### [TASK DIRECTIONS]
Filter the entries for the word "cell". Copy each line that has it.
*** Opening of DATASET RECORDS ***
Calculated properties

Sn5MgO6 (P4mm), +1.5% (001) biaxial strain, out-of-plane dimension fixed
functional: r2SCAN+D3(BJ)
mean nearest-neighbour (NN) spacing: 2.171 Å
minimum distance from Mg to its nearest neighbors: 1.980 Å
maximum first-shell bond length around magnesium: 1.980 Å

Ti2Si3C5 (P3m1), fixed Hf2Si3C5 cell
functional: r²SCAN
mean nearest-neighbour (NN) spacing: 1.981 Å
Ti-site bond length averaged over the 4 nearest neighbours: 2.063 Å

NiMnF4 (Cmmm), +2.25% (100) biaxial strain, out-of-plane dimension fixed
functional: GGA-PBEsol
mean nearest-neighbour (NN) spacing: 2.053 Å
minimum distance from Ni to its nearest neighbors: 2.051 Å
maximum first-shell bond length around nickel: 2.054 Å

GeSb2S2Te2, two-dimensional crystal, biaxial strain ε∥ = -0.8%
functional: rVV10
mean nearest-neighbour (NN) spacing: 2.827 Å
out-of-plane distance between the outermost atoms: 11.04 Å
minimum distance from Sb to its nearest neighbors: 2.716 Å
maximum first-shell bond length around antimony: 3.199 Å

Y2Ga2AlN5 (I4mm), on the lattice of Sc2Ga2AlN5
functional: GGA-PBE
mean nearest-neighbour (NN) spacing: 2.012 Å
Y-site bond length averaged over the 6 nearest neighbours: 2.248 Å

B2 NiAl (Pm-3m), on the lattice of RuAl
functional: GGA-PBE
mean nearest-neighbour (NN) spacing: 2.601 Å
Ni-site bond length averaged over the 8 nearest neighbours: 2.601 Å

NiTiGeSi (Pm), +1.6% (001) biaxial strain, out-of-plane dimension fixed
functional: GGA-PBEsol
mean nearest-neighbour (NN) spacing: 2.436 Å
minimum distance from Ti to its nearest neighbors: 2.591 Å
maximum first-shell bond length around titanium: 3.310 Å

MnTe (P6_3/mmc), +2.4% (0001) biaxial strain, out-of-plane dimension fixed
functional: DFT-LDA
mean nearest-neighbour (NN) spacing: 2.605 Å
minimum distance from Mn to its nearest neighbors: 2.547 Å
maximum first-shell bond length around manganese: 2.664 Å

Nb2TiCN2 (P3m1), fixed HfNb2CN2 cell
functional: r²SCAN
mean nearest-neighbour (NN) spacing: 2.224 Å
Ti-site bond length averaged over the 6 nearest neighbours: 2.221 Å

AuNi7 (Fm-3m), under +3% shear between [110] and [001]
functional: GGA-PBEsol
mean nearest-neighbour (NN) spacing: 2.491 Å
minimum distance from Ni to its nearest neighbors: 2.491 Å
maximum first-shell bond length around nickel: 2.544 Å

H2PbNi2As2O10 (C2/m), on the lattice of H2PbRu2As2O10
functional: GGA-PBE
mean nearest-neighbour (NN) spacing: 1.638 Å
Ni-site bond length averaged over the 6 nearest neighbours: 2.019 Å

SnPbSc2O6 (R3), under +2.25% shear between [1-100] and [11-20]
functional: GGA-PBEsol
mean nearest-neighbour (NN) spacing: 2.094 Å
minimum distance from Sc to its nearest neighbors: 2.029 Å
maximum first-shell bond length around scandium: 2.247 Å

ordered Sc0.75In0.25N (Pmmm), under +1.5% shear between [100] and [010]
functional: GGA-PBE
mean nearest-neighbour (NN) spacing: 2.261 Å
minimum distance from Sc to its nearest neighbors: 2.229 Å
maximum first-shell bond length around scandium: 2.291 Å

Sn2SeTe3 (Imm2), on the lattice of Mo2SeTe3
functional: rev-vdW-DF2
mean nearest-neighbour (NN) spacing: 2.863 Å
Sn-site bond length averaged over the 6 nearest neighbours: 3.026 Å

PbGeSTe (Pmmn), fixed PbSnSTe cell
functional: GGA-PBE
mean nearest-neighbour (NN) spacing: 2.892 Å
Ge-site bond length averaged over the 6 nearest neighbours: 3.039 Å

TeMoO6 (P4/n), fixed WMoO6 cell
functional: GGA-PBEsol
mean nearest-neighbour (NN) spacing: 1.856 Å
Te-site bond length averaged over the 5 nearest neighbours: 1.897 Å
*** Close of DATASET RECORDS ***
*** Opening of DATASET RECORDS ***
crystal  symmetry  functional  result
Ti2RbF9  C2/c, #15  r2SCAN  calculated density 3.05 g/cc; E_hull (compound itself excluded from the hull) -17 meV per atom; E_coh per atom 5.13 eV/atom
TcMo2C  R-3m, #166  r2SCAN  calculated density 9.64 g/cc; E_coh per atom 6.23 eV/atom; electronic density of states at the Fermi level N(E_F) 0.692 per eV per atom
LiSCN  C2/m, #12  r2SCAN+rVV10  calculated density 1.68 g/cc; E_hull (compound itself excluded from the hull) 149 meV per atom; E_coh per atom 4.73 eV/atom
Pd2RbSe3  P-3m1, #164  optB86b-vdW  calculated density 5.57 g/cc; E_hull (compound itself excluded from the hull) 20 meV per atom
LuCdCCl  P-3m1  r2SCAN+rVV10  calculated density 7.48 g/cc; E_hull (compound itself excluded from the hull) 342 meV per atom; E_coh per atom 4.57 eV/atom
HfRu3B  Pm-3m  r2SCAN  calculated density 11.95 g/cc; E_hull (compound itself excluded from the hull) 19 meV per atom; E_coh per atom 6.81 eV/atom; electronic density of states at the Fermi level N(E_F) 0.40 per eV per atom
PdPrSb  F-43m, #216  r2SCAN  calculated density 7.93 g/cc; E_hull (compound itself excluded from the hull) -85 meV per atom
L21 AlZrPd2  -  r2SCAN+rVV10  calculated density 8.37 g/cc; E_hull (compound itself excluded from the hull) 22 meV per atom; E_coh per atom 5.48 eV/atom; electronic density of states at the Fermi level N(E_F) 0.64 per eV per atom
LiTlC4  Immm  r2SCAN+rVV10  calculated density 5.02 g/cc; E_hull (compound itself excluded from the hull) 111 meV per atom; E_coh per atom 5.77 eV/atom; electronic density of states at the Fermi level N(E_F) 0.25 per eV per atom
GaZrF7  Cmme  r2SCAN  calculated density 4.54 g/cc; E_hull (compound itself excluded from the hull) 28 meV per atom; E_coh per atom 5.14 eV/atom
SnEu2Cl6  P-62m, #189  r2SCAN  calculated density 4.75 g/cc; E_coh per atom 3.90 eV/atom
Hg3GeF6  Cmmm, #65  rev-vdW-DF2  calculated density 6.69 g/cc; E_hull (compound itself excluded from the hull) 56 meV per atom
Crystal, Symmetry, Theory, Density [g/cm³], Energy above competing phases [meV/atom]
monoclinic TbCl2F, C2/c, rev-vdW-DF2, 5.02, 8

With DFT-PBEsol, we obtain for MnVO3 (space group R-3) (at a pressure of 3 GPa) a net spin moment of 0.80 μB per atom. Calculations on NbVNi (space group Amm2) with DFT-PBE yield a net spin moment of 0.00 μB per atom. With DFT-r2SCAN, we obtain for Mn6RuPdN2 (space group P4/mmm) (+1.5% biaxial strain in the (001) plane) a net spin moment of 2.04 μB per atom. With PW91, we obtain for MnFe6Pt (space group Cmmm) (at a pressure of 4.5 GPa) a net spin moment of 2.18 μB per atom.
*** Close of DATASET RECORDS ***
### [SOLUTION]
Ti2Si3C5 (P3m1), fixed Hf2Si3C5 cell
Nb2TiCN2 (P3m1), fixed HfNb2CN2 cell
PbGeSTe (Pmmn), fixed PbSnSTe cell
TeMoO6 (P4/n), fixed WMoO6 cell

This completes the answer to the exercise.